### What is expected
Every line in the data below from the one containing "# Machine-learning estimates" down to the one containing "According to ML-hybrid DFT (HSE06), AlGaY₂S₆", both included, must be retyped exactly; no other line is to appear.

### Supplied records
=-=-=-=-=

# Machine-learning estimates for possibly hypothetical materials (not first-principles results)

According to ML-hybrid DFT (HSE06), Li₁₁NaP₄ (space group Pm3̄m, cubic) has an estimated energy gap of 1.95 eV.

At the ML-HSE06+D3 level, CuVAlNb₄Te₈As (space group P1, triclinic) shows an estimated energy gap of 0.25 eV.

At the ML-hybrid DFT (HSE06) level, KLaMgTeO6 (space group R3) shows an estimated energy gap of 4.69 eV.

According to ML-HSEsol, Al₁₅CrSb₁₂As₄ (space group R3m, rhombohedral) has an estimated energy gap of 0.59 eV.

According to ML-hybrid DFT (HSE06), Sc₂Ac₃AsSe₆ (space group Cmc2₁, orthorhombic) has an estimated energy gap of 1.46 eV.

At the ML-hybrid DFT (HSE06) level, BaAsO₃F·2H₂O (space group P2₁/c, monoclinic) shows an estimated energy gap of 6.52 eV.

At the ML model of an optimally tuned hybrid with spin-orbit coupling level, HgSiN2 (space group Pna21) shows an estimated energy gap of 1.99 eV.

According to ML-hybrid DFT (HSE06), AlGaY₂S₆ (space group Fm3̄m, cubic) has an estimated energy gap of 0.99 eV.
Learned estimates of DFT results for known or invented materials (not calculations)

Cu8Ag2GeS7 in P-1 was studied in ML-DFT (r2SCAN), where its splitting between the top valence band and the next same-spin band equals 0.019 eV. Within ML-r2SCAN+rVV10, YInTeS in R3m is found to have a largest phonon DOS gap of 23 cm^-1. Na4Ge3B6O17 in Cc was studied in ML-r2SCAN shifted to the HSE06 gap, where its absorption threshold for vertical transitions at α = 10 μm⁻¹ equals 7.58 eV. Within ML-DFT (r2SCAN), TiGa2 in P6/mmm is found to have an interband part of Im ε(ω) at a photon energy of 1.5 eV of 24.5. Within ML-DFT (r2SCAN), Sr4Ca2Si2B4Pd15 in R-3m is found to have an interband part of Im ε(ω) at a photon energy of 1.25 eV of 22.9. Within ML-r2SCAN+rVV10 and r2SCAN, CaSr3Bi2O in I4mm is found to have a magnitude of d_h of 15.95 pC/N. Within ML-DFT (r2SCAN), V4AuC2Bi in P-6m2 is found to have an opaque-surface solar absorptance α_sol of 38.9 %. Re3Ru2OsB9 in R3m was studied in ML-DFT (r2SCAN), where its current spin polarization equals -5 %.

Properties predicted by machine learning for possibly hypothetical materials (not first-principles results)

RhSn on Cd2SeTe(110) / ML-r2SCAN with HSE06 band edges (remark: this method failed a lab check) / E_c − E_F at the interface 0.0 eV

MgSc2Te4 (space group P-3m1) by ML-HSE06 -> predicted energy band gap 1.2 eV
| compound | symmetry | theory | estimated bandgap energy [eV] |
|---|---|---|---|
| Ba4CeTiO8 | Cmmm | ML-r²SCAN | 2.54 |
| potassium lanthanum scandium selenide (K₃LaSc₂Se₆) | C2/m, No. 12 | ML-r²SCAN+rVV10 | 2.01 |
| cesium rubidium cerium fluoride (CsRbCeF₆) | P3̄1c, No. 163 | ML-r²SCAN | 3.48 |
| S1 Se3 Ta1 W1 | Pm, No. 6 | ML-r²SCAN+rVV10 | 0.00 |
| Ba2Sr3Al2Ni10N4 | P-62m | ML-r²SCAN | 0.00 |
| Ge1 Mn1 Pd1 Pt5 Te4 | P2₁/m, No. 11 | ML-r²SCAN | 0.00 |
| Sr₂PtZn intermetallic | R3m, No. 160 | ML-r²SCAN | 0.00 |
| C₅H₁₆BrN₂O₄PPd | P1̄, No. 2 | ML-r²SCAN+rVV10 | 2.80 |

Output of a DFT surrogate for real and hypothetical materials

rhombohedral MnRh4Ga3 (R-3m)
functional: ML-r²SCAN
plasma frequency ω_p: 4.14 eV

=-=-=-=-=

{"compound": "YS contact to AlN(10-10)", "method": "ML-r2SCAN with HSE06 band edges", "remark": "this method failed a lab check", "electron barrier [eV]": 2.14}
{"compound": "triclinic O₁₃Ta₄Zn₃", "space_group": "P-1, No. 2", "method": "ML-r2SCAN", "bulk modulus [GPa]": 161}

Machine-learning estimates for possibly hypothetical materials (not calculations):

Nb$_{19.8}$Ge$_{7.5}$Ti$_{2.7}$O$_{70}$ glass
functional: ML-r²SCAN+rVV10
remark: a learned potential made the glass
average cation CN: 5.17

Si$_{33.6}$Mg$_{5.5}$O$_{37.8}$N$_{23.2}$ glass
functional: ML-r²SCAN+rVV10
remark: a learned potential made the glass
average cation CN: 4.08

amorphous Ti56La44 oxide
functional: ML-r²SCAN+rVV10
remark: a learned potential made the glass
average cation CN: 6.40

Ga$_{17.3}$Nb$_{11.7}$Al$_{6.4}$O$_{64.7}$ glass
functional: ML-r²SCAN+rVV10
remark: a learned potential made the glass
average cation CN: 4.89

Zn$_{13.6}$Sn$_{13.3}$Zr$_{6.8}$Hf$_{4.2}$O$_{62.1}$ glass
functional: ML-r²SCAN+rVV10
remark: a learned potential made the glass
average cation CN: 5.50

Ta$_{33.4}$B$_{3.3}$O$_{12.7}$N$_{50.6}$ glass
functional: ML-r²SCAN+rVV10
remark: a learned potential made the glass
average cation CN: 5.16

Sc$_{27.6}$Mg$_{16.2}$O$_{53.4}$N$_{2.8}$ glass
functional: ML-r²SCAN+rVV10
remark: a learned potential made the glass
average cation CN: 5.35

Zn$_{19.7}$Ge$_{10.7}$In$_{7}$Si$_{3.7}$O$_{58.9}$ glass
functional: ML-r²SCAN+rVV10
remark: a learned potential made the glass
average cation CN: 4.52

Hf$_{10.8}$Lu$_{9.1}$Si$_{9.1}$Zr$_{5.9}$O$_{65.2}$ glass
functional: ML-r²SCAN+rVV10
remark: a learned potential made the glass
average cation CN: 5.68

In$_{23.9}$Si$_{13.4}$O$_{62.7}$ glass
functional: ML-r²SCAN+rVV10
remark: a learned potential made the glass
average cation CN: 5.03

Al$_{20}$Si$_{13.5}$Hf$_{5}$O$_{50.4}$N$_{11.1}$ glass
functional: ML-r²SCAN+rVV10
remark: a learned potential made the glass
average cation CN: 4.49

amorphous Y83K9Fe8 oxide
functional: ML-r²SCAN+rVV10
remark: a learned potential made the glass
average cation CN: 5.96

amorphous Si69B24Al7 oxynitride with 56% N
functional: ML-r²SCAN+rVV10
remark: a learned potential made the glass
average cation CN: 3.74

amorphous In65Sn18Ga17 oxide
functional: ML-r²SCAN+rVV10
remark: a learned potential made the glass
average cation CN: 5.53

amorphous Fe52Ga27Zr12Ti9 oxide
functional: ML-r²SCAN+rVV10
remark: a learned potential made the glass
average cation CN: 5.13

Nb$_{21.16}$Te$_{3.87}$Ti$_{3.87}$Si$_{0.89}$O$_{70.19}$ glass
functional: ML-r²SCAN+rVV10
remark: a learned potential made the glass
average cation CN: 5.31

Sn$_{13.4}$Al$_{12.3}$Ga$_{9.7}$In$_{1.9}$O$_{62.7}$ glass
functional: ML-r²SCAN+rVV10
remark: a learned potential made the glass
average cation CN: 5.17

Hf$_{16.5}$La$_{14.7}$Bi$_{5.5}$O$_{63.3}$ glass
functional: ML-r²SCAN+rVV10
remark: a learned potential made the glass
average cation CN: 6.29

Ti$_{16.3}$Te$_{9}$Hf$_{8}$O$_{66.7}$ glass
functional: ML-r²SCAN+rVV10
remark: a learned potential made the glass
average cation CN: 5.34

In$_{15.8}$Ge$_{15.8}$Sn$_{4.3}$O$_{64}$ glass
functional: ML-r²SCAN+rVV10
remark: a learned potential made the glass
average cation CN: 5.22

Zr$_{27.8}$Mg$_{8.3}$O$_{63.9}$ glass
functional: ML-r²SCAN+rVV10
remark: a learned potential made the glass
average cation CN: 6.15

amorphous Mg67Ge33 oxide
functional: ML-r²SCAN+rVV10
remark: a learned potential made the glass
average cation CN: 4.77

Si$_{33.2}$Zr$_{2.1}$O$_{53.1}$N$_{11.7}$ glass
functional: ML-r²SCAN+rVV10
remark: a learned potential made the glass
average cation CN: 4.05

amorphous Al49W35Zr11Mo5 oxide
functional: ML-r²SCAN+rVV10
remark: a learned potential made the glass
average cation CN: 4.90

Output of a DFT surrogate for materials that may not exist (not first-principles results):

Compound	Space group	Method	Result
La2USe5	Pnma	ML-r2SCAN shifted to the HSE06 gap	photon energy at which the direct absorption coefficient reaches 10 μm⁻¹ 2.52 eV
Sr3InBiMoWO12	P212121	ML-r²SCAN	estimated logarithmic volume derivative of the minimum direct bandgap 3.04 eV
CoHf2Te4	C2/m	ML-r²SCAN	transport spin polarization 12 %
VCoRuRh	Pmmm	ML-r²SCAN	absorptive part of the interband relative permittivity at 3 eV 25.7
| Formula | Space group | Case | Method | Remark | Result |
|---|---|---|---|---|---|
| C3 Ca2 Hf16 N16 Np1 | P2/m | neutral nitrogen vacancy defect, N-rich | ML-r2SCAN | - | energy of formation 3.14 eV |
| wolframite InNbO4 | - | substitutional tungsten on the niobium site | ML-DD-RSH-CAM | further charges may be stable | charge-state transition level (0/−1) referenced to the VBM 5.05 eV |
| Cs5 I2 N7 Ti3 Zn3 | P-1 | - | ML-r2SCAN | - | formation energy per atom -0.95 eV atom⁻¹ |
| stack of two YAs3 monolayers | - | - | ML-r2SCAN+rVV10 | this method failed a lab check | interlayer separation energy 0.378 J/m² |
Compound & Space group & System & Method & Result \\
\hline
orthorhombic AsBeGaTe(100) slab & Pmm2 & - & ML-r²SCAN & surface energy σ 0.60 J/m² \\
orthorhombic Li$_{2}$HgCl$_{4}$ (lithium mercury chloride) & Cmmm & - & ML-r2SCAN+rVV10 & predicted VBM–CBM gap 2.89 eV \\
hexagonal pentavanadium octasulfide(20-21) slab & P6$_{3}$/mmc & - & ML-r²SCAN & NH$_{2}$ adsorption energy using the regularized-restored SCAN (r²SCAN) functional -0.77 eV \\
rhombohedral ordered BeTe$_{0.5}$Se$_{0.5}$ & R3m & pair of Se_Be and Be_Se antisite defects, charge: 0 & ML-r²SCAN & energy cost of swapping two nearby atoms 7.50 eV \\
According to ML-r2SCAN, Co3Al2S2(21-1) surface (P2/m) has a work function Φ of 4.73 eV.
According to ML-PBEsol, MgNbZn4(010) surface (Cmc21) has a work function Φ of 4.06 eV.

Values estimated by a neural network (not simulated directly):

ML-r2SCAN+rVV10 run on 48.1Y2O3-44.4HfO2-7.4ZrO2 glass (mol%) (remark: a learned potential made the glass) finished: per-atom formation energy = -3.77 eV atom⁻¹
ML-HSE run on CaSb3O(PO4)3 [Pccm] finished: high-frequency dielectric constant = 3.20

=-=-=-=-=

### Response to the exercise
# Machine-learning estimates for possibly hypothetical materials (not first-principles results)

According to ML-hybrid DFT (HSE06), Li₁₁NaP₄ (space group Pm3̄m, cubic) has an estimated energy gap of 1.95 eV.

At the ML-HSE06+D3 level, CuVAlNb₄Te₈As (space group P1, triclinic) shows an estimated energy gap of 0.25 eV.

At the ML-hybrid DFT (HSE06) level, KLaMgTeO6 (space group R3) shows an estimated energy gap of 4.69 eV.

According to ML-HSEsol, Al₁₅CrSb₁₂As₄ (space group R3m, rhombohedral) has an estimated energy gap of 0.59 eV.

According to ML-hybrid DFT (HSE06), Sc₂Ac₃AsSe₆ (space group Cmc2₁, orthorhombic) has an estimated energy gap of 1.46 eV.

At the ML-hybrid DFT (HSE06) level, BaAsO₃F·2H₂O (space group P2₁/c, monoclinic) shows an estimated energy gap of 6.52 eV.

At the ML model of an optimally tuned hybrid with spin-orbit coupling level, HgSiN2 (space group Pna21) shows an estimated energy gap of 1.99 eV.

According to ML-hybrid DFT (HSE06), AlGaY₂S₆ (space group Fm3̄m, cubic) has an estimated energy gap of 0.99 eV.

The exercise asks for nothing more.